▶ EXERCISE PROMPT: What is needed is every line of the data that includes the word "metal". Please copy each one.

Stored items
○ ○ ○

Calculated properties

[r2SCAN ΔSCF on r2SCAN+rVV10 geometries] α-cristobalite SiO2(101) with 4.9 single silanols per nm², Hf atom (in C2H8GaHfO3; bonded to 3 O, and to 2 O of the surface) of the adsorbed product of the step Hf-O-H* + GaMe3 → Hf-O-GaMe2* + CH4 (earlier: HfCl4 binds at O-H and loses Cl as HCl, then H2O replaces the grafted group's Cl with OH, releasing HCl (three times)), coverage 0.61 per nm² (remark: not checked against measurements; the product may have lower forms; less sure for a transition metal in a compound): ΔBE(Hf 4f7/2) vs. gas-phase HfCl₄ (reference Hf bonded to 4 Cl) = -1.64 eV, initial-state contribution to the hafnium 4f7/2 chemical shift from hafnium with 4 bonded chlorine neighbours in HfCl₄ vapour = -1.32 eV, Hf 4f7/2 final-state shift (screening part only) vs. Hf bonded to 4 Cl in HfCl₄(g) = -0.32 eV
[ωB97M-V/C-PCM//B3LYP-D4] Si(NH₂)₃-NHSiH₃ + HCl reaction in water (Si–N bond breaking, silicon nitride cluster model), with 3 extra water molecules treated explicitly, 1 mol L⁻¹ preassembled etchant, via an associative pathway (remark: this method missed its lab check; the change with temperature is unreliable; probably overstates the barrier, as another protonated group would leave first; ωB97M-V's Si-N barriers are far below those from measured etch rates): log10 of the reaction rate per bond in 1/s from the Eyring equation at 80 °C with the preassociated etchant complex at 1 M = -9.0
[LAK on r2SCAN geometries] amorphous oxide with a metal composition of In:Ga:Zn = 3:1:2, O atom (bonded to 4 In at 2.15 to 2.30 Å), no defects, quench #4 (remark: such values missed their lab check; a learned potential made the glass): ¹⁷O QCC (C_Q) = -1.56 MHz
[harmonic transition-state theory on r2SCAN+rVV10//rev-vdW-DF2] dissociation of adsorbed BC into adsorbed B and C on the Si-terminated (101̄2) surface of TaSi₂ (remark: the same calculation in rev-vdW-DF2 missed its lab check on barriers): log10 of the rate constant of the forward reaction in s⁻¹ at 200 °C = -4.5, log10 of the rate constant of the forward reaction in s⁻¹ at 300 °C = -1.4, log10 of the rate constant of the forward reaction in s⁻¹ at 400 °C = 0.7
[transition-state theory on rev-vdW-DF2//r2SCAN+rVV10] clean TiN(100), reaction [C3H7O]* + Ru(EtCp)2 → EtCp* + [C3H7O]Ru(EtCp) (Ru(EtCp)2 = bis(ethylcyclopentadienyl)ruthenium) at a full inhibitor layer of isopropanol (bound by iPrOH → C3H7O* + ½ H2; 5.0 per nm²), less one molecule per cell,, surface cell area 1.78 nm², p = 10 Pa (remark: not checked against measurements; from a constrained structure, not a true saddle; with estimated vibrations): log k (base 10, k in s⁻¹) for the surface reaction from the adsorbed state at 250 °C = -44.2
[PBEsol] polar orthorhombic (Pca21) ZrO2 with Ce on 6.25% of the cation sites, (001) film at +1% biaxial strain, one quasi-random Zr30Ce2O64 cell (remark: not checked against measurements): direction-averaged clamped-strain static permittivity = 29.0, out-of-plane static dielectric constant at fixed strain = 30.5, ⟨ε_∞⟩ = 5.68, static relative permittivity ε_r along the long axis a at constant strain = 24.4, ε_b at fixed strain (static) = 32.1, static dielectric constant along the polar c axis at fixed strain = 30.5
[HSE06] near-interface Si dangling bond with two Si and one O back-bonds at SiO₂ on Si-strained Si₀.₇₅Ge₀.₂₅(001), 0.7 Å into the Si0.75Ge0.25 from interface 2, total charge 0, reaction: Si-H → bare Si + H in a nearby bond (remark: one path at one site in one model; this method missed its lab check): E_TS − E_IS = 2.94 eV, E_TS − E_FS = 0.76 eV, reaction energy ΔE_r (E_FS − E_IS) = 2.18 eV
[ωB97M-V//ωB97X-D3(BJ)] gas-phase reaction Al(CH3CH(CH3)O)(CH3)2 + Si(OH)2(OSiH3)2 → Al(OSi(OH)(OSiH3)2)(CH3CH(CH3)O)(CH3) + CH4, second reactant: a molecular model of a geminal silanol; surface modeled: silica: quantum tunnelling correction factor at 100 °C from the Eckart model for the highest transition state = 1, quantum tunnelling correction factor at 200 °C from the Eckart model for the highest transition state = 1, quantum tunnelling correction factor at 300 °C from the Eckart model for the highest transition state = 1, quantum tunnelling correction factor at 400 °C from the Eckart model for the highest transition state = 1
[harmonic transition-state theory on optB88-vdW//rev-vdW-DF2] the reaction SiH3F* → SiH3* + F* on Ni/Si-terminated NiSi(111) (remark: the same calculation in rev-vdW-DF2 missed its lab check on barriers): log10 of the rate constant of the forward reaction in s⁻¹ at 200 °C = 4.2, log10 of the rate constant of the forward reaction in s⁻¹ at 300 °C = 5.5, log10 of the rate constant of the forward reaction in s⁻¹ at 400 °C = 6.5, log₁₀(k_−1/s⁻¹), reverse step, per site with θ = 1 for each reacting adsorbate, T = 300 °C = -4.6, log10 of the reactive sticking coefficient at 300 °C = -6.6
[optB88-vdW//rev-vdW-DF2] the reaction CH2CHCH2* → CH2CHCH* + H* on Ni-terminated δ-Ni2Si(100) (axes b < a < c) (remark: the same calculation in rev-vdW-DF2 missed its lab check): activation energy from the adsorbed reactant = 0.98 eV
[r2SCAN-D4//PBE0-D3(BJ)] gas-phase reaction SiEt(OMe)3 → SiEt(OMe)2 + OMe (remark: not checked against measurements): bond dissociation enthalpy, ΔH_298 = 472.8 kJ/mol
[ωB97M(2)//PBE0-D3(BJ)] gas-phase reaction InMe2(OiPr) + NH3 → InMe2(NH2) + iPrOH (remark: not checked against measurements; the saddle lies below the separated products; the reactants first form a complex; the barrier from the reactants' complex may be much higher): single-step enthalpy barrier at 298 K from separated reactants = -30.7 kJ/mol
[HSE06 on r2SCAN geometries] amorphous InGaZnO4 of low density (4.75 g/cm³), In atom (bonded to 4 O; 3.83 Å from the defect) at an O vacancy holding one H (charge +1; as H on metal; the missing O was bonded to 3 In; nearest metals In at 2.0 Å, In at 2.2 Å, In at 2.3 Å, Ga at 3.2 Å and Zn at 3.6 Å) (remark: such values missed their lab check, which had only other elements; a learned potential made the glass): indium-115 quadrupolar coupling C_Q = -125 MHz
[spin-polarized r2SCAN+rVV10 on geometries relaxed without spin] a shorted capacitor of wurtzite Al0.67Sc0.33N (0001) between V(001) electrodes, 8 cation planes thick, ordered alloy with zigzag chains of the rarer cation, bcc V strained to fit the film, single domain (remark: the same calculation in HSE06 missed its lab check; the electrode is strained by up to 5.4%; an interface reacted; a band edge is near the Fermi level in r2SCAN+rVV10, so carriers may spill into the film): electron injection barrier at the electrode from which the polarization points away = 1.03 eV, φ_Bn at the interface where P points from the film into the electrode = 0.21 eV, hole injection barrier at the electrode from which the polarization points away = 2.08 eV, hole Schottky barrier height with polarization pointing toward the interface = 2.90 eV
[r²SCAN] P-doped Cu Σ5 (210)[001] symmetric tilt grain boundary (fcc), one segregated atom for every 0.86 nm² of boundary (remark: only its sign was checked against measurements): Rice-Wang ΔW_sep per solute, no solute migration to a better surface site after cleavage (< 0 embrittling) = -0.63 eV, solute-induced change in work of separation, without solute migration to a more stable surface site = -0.12 J/m2
[ωB97M-V/SMD//B3LYP-D4] H₂SO₄-assisted hydrolysis of the Si–O bond in the SiO₂ cluster model Si(OSiH₃)₂F-OSiH₃ in aqueous solution, with 3 extra water molecules treated explicitly, 1 mol L⁻¹ preassembled etchant, via an associative pathway (remark: this method missed its lab check; the change with temperature is unreliable): Gibbs free energy of activation ΔG‡ at 80 °C for the greatest climb from the reactants or any previously reached minimum = 87.0 kJ/mol, log10 of the reaction rate per bond in 1/s from the Eyring equation at 80 °C with the preassociated etchant complex at 1 M = 0.0, Gibbs free energy of activation ΔG‡ at 160 °C for the greatest climb from the reactants or any previously reached minimum = 103.9 kJ/mol, log10 of the reaction rate per bond in 1/s from the Eyring equation at 160 °C with the preassociated etchant complex at 1 M = 0.4
[RPBE + a Boltzmann size-effect model] Ta3AlC2 (P63/mmc), averaged over orientations, single crystal with fully diffuse surfaces (remark: not checked against measurements; its bulk resistivity comes from a calculation that missed its lab check): 295 K resistivity of a square nanowire, 5 nm × 5 nm cross-section = 176 micro-ohm cm, 295 K resistivity of a square nanowire, 10 nm × 10 nm cross-section = 103 micro-ohm cm, 295 K resistivity of a square nanowire, 20 nm × 20 nm cross-section = 65.7 micro-ohm cm, 295 K resistivity of a square nanowire, 50 nm × 50 nm cross-section = 42.9 micro-ohm cm
[scalar-relativistic r2SCAN] isolated system of two neutral bismuth atoms, most stable electronic state found: energy gap between the two lowest electronic configurations found at 0.45 Å = 0.24 eV, energy gap between the two lowest electronic configurations found at 0.8 Å = 0.78 eV, energy gap between the two lowest electronic configurations found at 0.9 Å = 0.53 eV, energy gap between the two lowest electronic configurations found at 1 Å = 0.85 eV
[r²SCAN] missing O atom with S added, near the boundary of amorphous HfO₂ on amorphous In₂O₃, d_int = 2.0 Å (in a-HfO₂, from interface #1) (remark: one site in one model; one charge is only metastable; the same calculation in HSE06 missed its lab check): E_t − E_v (+4/+3), a-In₂O₃ = 1.97 eV
[ωB97M-V/SMD//B3LYP-D4] H₂O₂-mediated oxidation of the SiGe model compound SiH(GeH₃)F–H at the Si–H bond in water, multistep oxidation in 1 M etchant with 3 extra explicit solvent waters (remark: this method missed its lab check; in ωB97M-V/SMD it lies below a neighboring minimum, so is no barrier from that side): Gibbs energy of activation for TS1 measured from the separated reactants (Si-O formation and H transfer, 25 °C) = 34.1 kJ/mol
[optB88-vdW//rev-vdW-DF2] surface decomposition of TiCl₄* to TiCl₃* + Cl* on the Al termination of Al₃Ti(110) (remark: the same calculation in rev-vdW-DF2 missed its lab check): activation energy from the adsorbed reactant = 0.54 eV, TS energy vs. gas-phase reactant = -1.83 eV
[PBEsol] Si(001)-(2×1):H surface (termination intact outside the sites involved), band of the scissor of SiH2 bonded to Cl and Ge (one mode per cell) at the reacting site after the step SiH2Cl2(g) → SiH2Cl* + Cl* (at the two atoms of one dimer (bare Si and bare Ge)), supercell cross-section 2.4 nm² (remark: the product may have lower forms): ω_harm = 872 1/cm
[DD-PBE0 + transition-state theory with r2SCAN prefactors] interstitial H in amorphous In-Ga-Zn oxide (In:Ga:Zn = 2:1:1), 171-atom sample no. 2 (remark: a learned potential made the glass; the activation energy is too high, to judge by measurements): activation energy for defect diffusion (charge +1, 100–400 °C) = 1.16 eV, lg(D_0 / cm² s⁻¹), charge state +1, Arrhenius fit over 100–400 °C = -1.8
[RPBE//r2SCAN+rVV10] clean Co(0001), reaction Ru(tmm)(CO)3 → C7H5O3Ru* + H* (by C-H scission; Ru(tmm)(CO)3 = tricarbonyl(trimethylenemethane)ruthenium), simulation cell cross-section 0.84 nm² (remark: not checked against measurements): reaction energy from the separated reactants to the adsorbed products = 0.08 eV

○ ○ ○

▶ YOUR RESPONSE:
[r2SCAN ΔSCF on r2SCAN+rVV10 geometries] α-cristobalite SiO2(101) with 4.9 single silanols per nm², Hf atom (in C2H8GaHfO3; bonded to 3 O, and to 2 O of the surface) of the adsorbed product of the step Hf-O-H* + GaMe3 → Hf-O-GaMe2* + CH4 (earlier: HfCl4 binds at O-H and loses Cl as HCl, then H2O replaces the grafted group's Cl with OH, releasing HCl (three times)), coverage 0.61 per nm² (remark: not checked against measurements; the product may have lower forms; less sure for a transition metal in a compound): ΔBE(Hf 4f7/2) vs. gas-phase HfCl₄ (reference Hf bonded to 4 Cl) = -1.64 eV, initial-state contribution to the hafnium 4f7/2 chemical shift from hafnium with 4 bonded chlorine neighbours in HfCl₄ vapour = -1.32 eV, Hf 4f7/2 final-state shift (screening part only) vs. Hf bonded to 4 Cl in HfCl₄(g) = -0.32 eV
[LAK on r2SCAN geometries] amorphous oxide with a metal composition of In:Ga:Zn = 3:1:2, O atom (bonded to 4 In at 2.15 to 2.30 Å), no defects, quench #4 (remark: such values missed their lab check; a learned potential made the glass): ¹⁷O QCC (C_Q) = -1.56 MHz
[HSE06 on r2SCAN geometries] amorphous InGaZnO4 of low density (4.75 g/cm³), In atom (bonded to 4 O; 3.83 Å from the defect) at an O vacancy holding one H (charge +1; as H on metal; the missing O was bonded to 3 In; nearest metals In at 2.0 Å, In at 2.2 Å, In at 2.3 Å, Ga at 3.2 Å and Zn at 3.6 Å) (remark: such values missed their lab check, which had only other elements; a learned potential made the glass): indium-115 quadrupolar coupling C_Q = -125 MHz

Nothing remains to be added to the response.